What you will do :: Print every line below that comes at or after the line containing "rhombohedral Y2Fe17, -, r²SCAN, average", exactly as written.

(Stored data)
Crystal, Space group, Theory, Result
triclinic C12H8Hg2I4N6, #2, r²SCAN+rVV10, average atomic basin volume of mercury from Bader analysis 24.8 Å3; average atomic basin volume of carbon from Bader analysis 9.6 Å3; average atomic basin volume of nitrogen from Bader analysis 13.5 Å3; average atomic basin volume of hydrogen from Bader analysis 6.5 Å3; average atomic basin volume of iodine from Bader analysis 48.1 Å3
orthorhombic Ba3Rh3In, #63, r²SCAN, average atomic basin volume of barium from Bader analysis 28.0 Å3; average atomic basin volume of rhodium from Bader analysis 27.4 Å3; average atomic basin volume of indium from Bader analysis 26.1 Å3
trigonal HfZr3Sn2N2, #156, r²SCAN, average atomic basin volume of hafnium from Bader analysis 14.0 Å3; average atomic basin volume of zirconium from Bader analysis 14.6 Å3; average atomic basin volume of tin from Bader analysis 27.1 Å3; average atomic basin volume of nitrogen from Bader analysis 12.5 Å3
NiPd2Cu6, C2/m, r²SCAN, average atomic basin volume of nickel from Bader analysis 11.2 Å3; average atomic basin volume of palladium from Bader analysis 15.4 Å3; average atomic basin volume of copper from Bader analysis 11.3 Å3
cubic Zr6Zn23Si, #225, r²SCAN, average atomic basin volume of zirconium from Bader analysis 15.2 Å3; average atomic basin volume of zinc from Bader analysis 15.1 Å3; average atomic basin volume of silicon from Bader analysis 22.5 Å3
monoclinic Cu2(SO4)3, #15, r²SCAN, average atomic basin volume of copper from Bader analysis 9.5 Å3; average atomic basin volume of sulfur from Bader analysis 3.6 Å3; average atomic basin volume of oxygen from Bader analysis 15.2 Å3
monoclinic Li3Pm2ErS6, #12, r²SCAN, average atomic basin volume of lithium from Bader analysis 4.0 Å3; average atomic basin volume of promethium from Bader analysis 17.9 Å3; average atomic basin volume of erbium from Bader analysis 14.6 Å3; average atomic basin volume of sulfur from Bader analysis 32.0 Å3
monoclinic Am2Ti3O8, #12, r²SCAN+U, average atomic basin volume of americium from Bader analysis 20.1 Å3; average atomic basin volume of titanium from Bader analysis 7.2 Å3; average atomic basin volume of oxygen from Bader analysis 13.5 Å3
MgZrNi4, F-43m, r²SCAN, average atomic basin volume of magnesium from Bader analysis 5.5 Å3; average atomic basin volume of zirconium from Bader analysis 14.2 Å3; average atomic basin volume of nickel from Bader analysis 14.8 Å3
C6H16BrN, P21, r²SCAN+rVV10, average atomic basin volume of carbon from Bader analysis 8.9 Å3; average atomic basin volume of hydrogen from Bader analysis 6.3 Å3; average atomic basin volume of nitrogen from Bader analysis 10.2 Å3; average atomic basin volume of bromine from Bader analysis 42.4 Å3
rhombohedral Sc8Sb3PTe4, #166, r²SCAN, average atomic basin volume of scandium from Bader analysis 12.2 Å3; average atomic basin volume of antimony from Bader analysis 37.6 Å3; average atomic basin volume of phosphorus from Bader analysis 30.8 Å3; average atomic basin volume of tellurium from Bader analysis 38.5 Å3
triclinic C7H7Cl5Ru, #2, r²SCAN+rVV10, average atomic basin volume of ruthenium from Bader analysis 14.4 Å3; average atomic basin volume of carbon from Bader analysis 9.7 Å3; average atomic basin volume of hydrogen from Bader analysis 5.7 Å3; average atomic basin volume of chlorine from Bader analysis 28.9 Å3
triclinic Ag2CrF6, #2, r²SCAN+U, average atomic basin volume of silver from Bader analysis 18.0 Å3; average atomic basin volume of chromium from Bader analysis 6.6 Å3; average atomic basin volume of fluorine from Bader analysis 13.1 Å3
cubic CaSnB12, #225, r²SCAN, average atomic basin volume of calcium from Bader analysis 13.3 Å3; average atomic basin volume of tin from Bader analysis 19.5 Å3; average atomic basin volume of boron from Bader analysis 9.3 Å3
orthorhombic Ca3MgIn, #63, r²SCAN, average atomic basin volume of calcium from Bader analysis 19.1 Å3; average atomic basin volume of magnesium from Bader analysis 44.1 Å3; average atomic basin volume of indium from Bader analysis 57.9 Å3
triclinic Hg2P2O7·2H2O, #2, r²SCAN, average atomic basin volume of mercury from Bader analysis 18.5 Å3; average atomic basin volume of hydrogen from Bader analysis 1.8 Å3; average atomic basin volume of phosphorus from Bader analysis 2.9 Å3; average atomic basin volume of oxygen from Bader analysis 15.3 Å3
orthorhombic Er2Al, #62, r²SCAN, average atomic basin volume of erbium from Bader analysis 20.8 Å3; average atomic basin volume of aluminum from Bader analysis 34.4 Å3
tetragonal CoFeAlO4, #76, r²SCAN+U, average atomic basin volume of cobalt from Bader analysis 8.6 Å3; average atomic basin volume of iron from Bader analysis 9.4 Å3; average atomic basin volume of aluminum from Bader analysis 3.2 Å3; average atomic basin volume of oxygen from Bader analysis 12.2 Å3
rhombohedral Y2Fe17, -, r²SCAN, average atomic basin volume of yttrium from Bader analysis 14.7 Å3; average atomic basin volume of iron from Bader analysis 13.6 Å3
orthorhombic LaYCo2Si4, #38, r²SCAN, average atomic basin volume of lanthanum from Bader analysis 20.0 Å3; average atomic basin volume of yttrium from Bader analysis 15.0 Å3; average atomic basin volume of cobalt from Bader analysis 14.8 Å3; average atomic basin volume of silicon from Bader analysis 17.9 Å3
tetragonal V4S9Br4, #129, r²SCAN+rVV10, average atomic basin volume of vanadium from Bader analysis 9.2 Å3; average atomic basin volume of sulfur from Bader analysis 24.9 Å3; average atomic basin volume of bromine from Bader analysis 33.3 Å3
tetragonal TiNi12Sn3, #123, r²SCAN, average atomic basin volume of titanium from Bader analysis 8.9 Å3; average atomic basin volume of nickel from Bader analysis 11.9 Å3; average atomic basin volume of tin from Bader analysis 14.7 Å3
orthorhombic Mg3Zn3In8, #71, r²SCAN, average atomic basin volume of magnesium from Bader analysis 9.0 Å3; average atomic basin volume of zinc from Bader analysis 19.0 Å3; average atomic basin volume of indium from Bader analysis 29.3 Å3
hexagonal CuSb, #194, r²SCAN, average atomic basin volume of copper from Bader analysis 13.6 Å3; average atomic basin volume of antimony from Bader analysis 24.9 Å3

Solution for this task ::
rhombohedral Y2Fe17, -, r²SCAN, average atomic basin volume of yttrium from Bader analysis 14.7 Å3; average atomic basin volume of iron from Bader analysis 13.6 Å3
orthorhombic LaYCo2Si4, #38, r²SCAN, average atomic basin volume of lanthanum from Bader analysis 20.0 Å3; average atomic basin volume of yttrium from Bader analysis 15.0 Å3; average atomic basin volume of cobalt from Bader analysis 14.8 Å3; average atomic basin volume of silicon from Bader analysis 17.9 Å3
tetragonal V4S9Br4, #129, r²SCAN+rVV10, average atomic basin volume of vanadium from Bader analysis 9.2 Å3; average atomic basin volume of sulfur from Bader analysis 24.9 Å3; average atomic basin volume of bromine from Bader analysis 33.3 Å3
tetragonal TiNi12Sn3, #123, r²SCAN, average atomic basin volume of titanium from Bader analysis 8.9 Å3; average atomic basin volume of nickel from Bader analysis 11.9 Å3; average atomic basin volume of tin from Bader analysis 14.7 Å3
orthorhombic Mg3Zn3In8, #71, r²SCAN, average atomic basin volume of magnesium from Bader analysis 9.0 Å3; average atomic basin volume of zinc from Bader analysis 19.0 Å3; average atomic basin volume of indium from Bader analysis 29.3 Å3
hexagonal CuSb, #194, r²SCAN, average atomic basin volume of copper from Bader analysis 13.6 Å3; average atomic basin volume of antimony from Bader analysis 24.9 Å3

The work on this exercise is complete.